> **Problem to solve**: Exactly as they stand, set down the following records once more.

> **Data for this task**:
=== Begin Enclosure ===
[hybrid DFT (HSE06)] LaTaO4 (Cmc21): formation energy from the elements = -3.4 eV atom⁻¹
[r2SCAN+U] LiFeO2 (P-6m2): formation energy from the elements = -1.9 eV atom⁻¹; vs measured: LiFeO2 (cubic, Fm-3m): formation enthalpy = -769 kJ/mol, or -1.993 eV/atom (298 K)
[r2SCAN+rVV10] Cs4Ti2S7 (C2): formation energy from the elements = -1.5 eV atom⁻¹
[r2SCAN+rVV10] Te2I (Pmmm): formation energy from the elements = 0.0 eV atom⁻¹
[DFT (r2SCAN)] RbMn2P2H (C2/m): formation energy from the elements = -0.6 eV atom⁻¹
[r2SCANh] CaY2S4 (Pnma): formation energy from the elements = -2.5 eV atom⁻¹
[r2SCAN+rVV10] Rb2AgIrBr6 (R-3m): formation energy from the elements = -1.0 eV atom⁻¹
[hybrid DFT (HSE06)] CaAl2ThO6 (Pmn2_1): formation energy from the elements = -3.4 eV atom⁻¹
[r2SCAN+rVV10] CoSn(BO3)2 (R-3): formation energy from the elements = -2.2 eV atom⁻¹
[r2SCAN+U] Zn2MnWO6 (R3): formation energy from the elements = -1.9 eV atom⁻¹
[DFT (r2SCAN)] LaTh2FeSb6 (C222): formation energy from the elements = -0.8 eV atom⁻¹
[r2SCAN+rVV10] PdCl2 (R-3): formation energy from the elements = -0.7 eV atom⁻¹; vs measured: PdCl2 (phase not stated): formation enthalpy = -45.4 kcal/mol, or -0.656 eV/atom (298 K)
=== End Enclosure ===
> **Answer to the exercise**:
[hybrid DFT (HSE06)] LaTaO4 (Cmc21): formation energy from the elements = -3.4 eV atom⁻¹
[r2SCAN+U] LiFeO2 (P-6m2): formation energy from the elements = -1.9 eV atom⁻¹; vs measured: LiFeO2 (cubic, Fm-3m): formation enthalpy = -769 kJ/mol, or -1.993 eV/atom (298 K)
[r2SCAN+rVV10] Cs4Ti2S7 (C2): formation energy from the elements = -1.5 eV atom⁻¹
[r2SCAN+rVV10] Te2I (Pmmm): formation energy from the elements = 0.0 eV atom⁻¹
[DFT (r2SCAN)] RbMn2P2H (C2/m): formation energy from the elements = -0.6 eV atom⁻¹
[r2SCANh] CaY2S4 (Pnma): formation energy from the elements = -2.5 eV atom⁻¹
[r2SCAN+rVV10] Rb2AgIrBr6 (R-3m): formation energy from the elements = -1.0 eV atom⁻¹
[hybrid DFT (HSE06)] CaAl2ThO6 (Pmn2_1): formation energy from the elements = -3.4 eV atom⁻¹
[r2SCAN+rVV10] CoSn(BO3)2 (R-3): formation energy from the elements = -2.2 eV atom⁻¹
[r2SCAN+U] Zn2MnWO6 (R3): formation energy from the elements = -1.9 eV atom⁻¹
[DFT (r2SCAN)] LaTh2FeSb6 (C222): formation energy from the elements = -0.8 eV atom⁻¹
[r2SCAN+rVV10] PdCl2 (R-3): formation energy from the elements = -0.7 eV atom⁻¹; vs measured: PdCl2 (phase not stated): formation enthalpy = -45.4 kcal/mol, or -0.656 eV/atom (298 K)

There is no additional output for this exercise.